EXERCISE BRIEF:
For the data below, report only the number of lines containing the string "oxygen".

- - -

| Crystal | Case | Method | Remark | Mean Ce Born charge Z* parallel to a [e] | Average Born effective charge of Ce along the b axis [e] | Mean Z*$_{cc}$(Ce) [e] | Mean O Born charge Z* parallel to a [e] | Average Born effective charge of O along the b axis [e] | Mean Z*$_{cc}$(O) [e] |
|---|---|---|---|---|---|---|---|---|---|
| perovskite SrTiO$_{3}$:Ce (1 Ce_Ti per 8 f.u.) | stress-free, space group R3, pseudocubic axes a ≤ b ≤ c | PBEsol on r2SCAN+rVV10 geometries | not checked against measurements | 5.95 | 5.95 | 5.95 | -2.89 | -2.89 | -2.89 |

r²SCAN run on MoO7Te2 [P2_1/c] finished: Vzz(Mo) = 12.1 ×10²¹ V/m², asymmetry parameter η of the Mo EFG tensor = 0.47, magnitude of the Mo quadrupole coupling constant = 6.41 MHz, highest NQR transition frequency for Mo = 1.85 MHz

Calculated properties

At the DFT (r2SCAN) level, SnCd2GeP4 (I-4, #82) shows a minimum germanium–phosphorus bond distance d_min of 2.34 Å, a minimum tin–phosphorus bond distance d_min of 2.52 Å and a minimum cadmium–phosphorus bond distance d_min of 2.56 Å.
According to r2SCAN+rVV10, VPtTe5 (Cmcm, #63) has a minimum platinum–tellurium bond distance d_min of 2.67 Å and a minimum vanadium–tellurium bond distance d_min of 2.75 Å.
According to r2SCAN+rVV10, IrNiSr6 (C2/m, #12) has a minimum strontium–iridium bond distance d_min of 2.92 Å and a minimum strontium–nickel bond distance d_min of 2.96 Å.
According to DFT (r2SCAN), Sr3Ga2O6 (I4/mmm) has a minimum gallium–oxygen bond distance d_min of 1.87 Å and a minimum strontium–oxygen bond distance d_min of 2.46 Å.
According to r2SCAN+rVV10, CH2HgN5 (P2_1/c, #14) has a minimum nitrogen–hydrogen bond distance d_min of 1.02 Å, a smallest nitrogen–nitrogen separation d_min of 1.29 Å, a minimum carbon–nitrogen bond distance d_min of 1.34 Å and a minimum mercury–nitrogen bond distance d_min of 2.18 Å.
According to DFT (r2SCAN), Sc2N (R-3m, #166) has a minimum scandium–nitrogen bond distance d_min of 2.22 Å.
At the DFT (r2SCAN) level, rutile germanium(IV) oxide shows a minimum germanium–oxygen bond distance d_min of 1.88 Å.
At the DFT (r2SCAN) level, Cr2P (P-62m) shows a minimum chromium–phosphorus bond distance d_min of 2.36 Å.
According to r2SCAN+rVV10, Ag2ZrTe3 (P21/m) has a minimum zirconium–tellurium bond distance d_min of 2.74 Å and a minimum silver–tellurium bond distance d_min of 2.78 Å.
According to DFT (r2SCAN), V3Mn3Ag2O12 (C2/c, #15) has a minimum vanadium–oxygen bond distance d_min of 1.69 Å, a minimum manganese–oxygen bond distance d_min of 1.97 Å and a minimum silver–oxygen bond distance d_min of 2.42 Å.
At the r2SCAN+rVV10 level, Cd4Te3Se (R3m, #160) shows a minimum cadmium–selenium bond distance d_min of 2.64 Å and a minimum cadmium–tellurium bond distance d_min of 2.80 Å.
At the DFT (r2SCAN) level, AlGa7O12 (P-1, #2) shows a minimum gallium–oxygen bond distance d_min of 1.83 Å and a minimum aluminum–oxygen bond distance d_min of 1.87 Å.
According to r2SCAN+rVV10, Ba4Sr5Au2 (P2/m) has a minimum strontium–gold bond distance d_min of 3.16 Å, a minimum barium–gold bond distance d_min of 3.17 Å and a smallest strontium–strontium separation d_min of 4.31 Å.
According to r2SCAN+rVV10, IrBa2 (C2/m, #12) has a smallest iridium–iridium separation d_min of 2.57 Å and a minimum barium–iridium bond distance d_min of 3.00 Å.
According to r2SCAN+rVV10, RhGeS3 (P2_1/m, #11) has a minimum germanium–sulfur bond distance d_min of 2.30 Å and a minimum rhodium–sulfur bond distance d_min of 2.37 Å.
According to DFT (r2SCAN), ZnLaPO (P4/nmm, #129) has a minimum lanthanum–oxygen bond distance d_min of 2.37 Å and a minimum zinc–phosphorus bond distance d_min of 2.48 Å.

- - -

RESPONSE TO THE TASK:
5